**THE TASK:** Keep only the lines that hold the string "made", filtering out the rest of the entries below.

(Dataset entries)
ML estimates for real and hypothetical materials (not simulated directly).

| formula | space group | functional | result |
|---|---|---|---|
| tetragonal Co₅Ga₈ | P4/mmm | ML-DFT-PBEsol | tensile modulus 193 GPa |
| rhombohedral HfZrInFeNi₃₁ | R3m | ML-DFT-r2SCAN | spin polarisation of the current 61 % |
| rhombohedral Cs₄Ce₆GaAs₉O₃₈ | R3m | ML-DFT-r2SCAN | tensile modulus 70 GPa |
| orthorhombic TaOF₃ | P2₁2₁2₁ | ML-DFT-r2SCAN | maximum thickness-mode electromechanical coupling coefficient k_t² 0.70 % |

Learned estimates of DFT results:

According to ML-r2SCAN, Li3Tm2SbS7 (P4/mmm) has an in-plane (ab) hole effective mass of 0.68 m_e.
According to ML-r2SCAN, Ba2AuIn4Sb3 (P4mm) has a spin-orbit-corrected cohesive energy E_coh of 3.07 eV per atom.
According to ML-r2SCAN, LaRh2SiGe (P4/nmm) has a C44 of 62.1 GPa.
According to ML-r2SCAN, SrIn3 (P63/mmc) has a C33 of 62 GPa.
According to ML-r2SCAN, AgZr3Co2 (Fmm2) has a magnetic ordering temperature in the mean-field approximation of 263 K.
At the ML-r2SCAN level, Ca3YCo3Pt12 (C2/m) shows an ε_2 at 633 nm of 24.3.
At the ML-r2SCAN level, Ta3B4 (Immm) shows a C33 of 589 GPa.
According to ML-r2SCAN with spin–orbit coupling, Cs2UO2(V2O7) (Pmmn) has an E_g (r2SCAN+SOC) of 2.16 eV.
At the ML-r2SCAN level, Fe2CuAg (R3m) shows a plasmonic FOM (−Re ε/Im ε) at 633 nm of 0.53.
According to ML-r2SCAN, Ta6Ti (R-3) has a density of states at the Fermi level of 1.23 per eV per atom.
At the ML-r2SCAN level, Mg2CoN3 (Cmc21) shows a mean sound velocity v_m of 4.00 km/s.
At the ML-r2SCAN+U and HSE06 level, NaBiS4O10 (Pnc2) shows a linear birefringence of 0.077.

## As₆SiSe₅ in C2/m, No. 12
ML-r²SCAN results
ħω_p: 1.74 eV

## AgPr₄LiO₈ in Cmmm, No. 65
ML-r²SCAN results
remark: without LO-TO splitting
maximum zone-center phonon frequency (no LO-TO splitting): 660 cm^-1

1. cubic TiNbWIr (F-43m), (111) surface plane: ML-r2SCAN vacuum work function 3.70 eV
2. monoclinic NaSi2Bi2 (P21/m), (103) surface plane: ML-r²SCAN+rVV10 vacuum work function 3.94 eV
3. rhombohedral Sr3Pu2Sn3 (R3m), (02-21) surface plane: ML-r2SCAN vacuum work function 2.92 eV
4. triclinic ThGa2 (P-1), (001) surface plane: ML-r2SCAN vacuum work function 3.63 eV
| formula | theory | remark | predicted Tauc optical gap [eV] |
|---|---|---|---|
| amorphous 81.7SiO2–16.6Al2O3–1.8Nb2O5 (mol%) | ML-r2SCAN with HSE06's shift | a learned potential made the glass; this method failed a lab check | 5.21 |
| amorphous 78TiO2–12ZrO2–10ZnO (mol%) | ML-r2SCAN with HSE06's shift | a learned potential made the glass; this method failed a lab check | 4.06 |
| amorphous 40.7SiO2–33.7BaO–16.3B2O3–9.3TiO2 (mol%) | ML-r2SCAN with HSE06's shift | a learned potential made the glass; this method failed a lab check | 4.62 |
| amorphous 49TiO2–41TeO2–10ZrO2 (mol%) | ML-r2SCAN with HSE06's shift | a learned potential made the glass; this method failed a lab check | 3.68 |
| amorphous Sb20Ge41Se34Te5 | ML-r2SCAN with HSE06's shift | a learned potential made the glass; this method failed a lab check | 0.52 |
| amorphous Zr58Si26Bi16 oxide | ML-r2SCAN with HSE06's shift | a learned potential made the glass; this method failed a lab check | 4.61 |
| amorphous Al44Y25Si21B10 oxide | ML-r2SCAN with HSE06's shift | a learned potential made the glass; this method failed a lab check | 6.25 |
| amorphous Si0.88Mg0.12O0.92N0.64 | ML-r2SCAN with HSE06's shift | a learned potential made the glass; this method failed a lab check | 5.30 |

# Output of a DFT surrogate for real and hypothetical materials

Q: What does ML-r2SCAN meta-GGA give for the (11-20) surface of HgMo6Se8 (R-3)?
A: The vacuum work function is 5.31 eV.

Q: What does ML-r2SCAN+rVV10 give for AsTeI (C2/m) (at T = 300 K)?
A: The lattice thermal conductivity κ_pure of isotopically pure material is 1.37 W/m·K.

**TASK OUTPUT:**
| amorphous 81.7SiO2–16.6Al2O3–1.8Nb2O5 (mol%) | ML-r2SCAN with HSE06's shift | a learned potential made the glass; this method failed a lab check | 5.21 |
| amorphous 78TiO2–12ZrO2–10ZnO (mol%) | ML-r2SCAN with HSE06's shift | a learned potential made the glass; this method failed a lab check | 4.06 |
| amorphous 40.7SiO2–33.7BaO–16.3B2O3–9.3TiO2 (mol%) | ML-r2SCAN with HSE06's shift | a learned potential made the glass; this method failed a lab check | 4.62 |
| amorphous 49TiO2–41TeO2–10ZrO2 (mol%) | ML-r2SCAN with HSE06's shift | a learned potential made the glass; this method failed a lab check | 3.68 |
| amorphous Sb20Ge41Se34Te5 | ML-r2SCAN with HSE06's shift | a learned potential made the glass; this method failed a lab check | 0.52 |
| amorphous Zr58Si26Bi16 oxide | ML-r2SCAN with HSE06's shift | a learned potential made the glass; this method failed a lab check | 4.61 |
| amorphous Al44Y25Si21B10 oxide | ML-r2SCAN with HSE06's shift | a learned potential made the glass; this method failed a lab check | 6.25 |
| amorphous Si0.88Mg0.12O0.92N0.64 | ML-r2SCAN with HSE06's shift | a learned potential made the glass; this method failed a lab check | 5.30 |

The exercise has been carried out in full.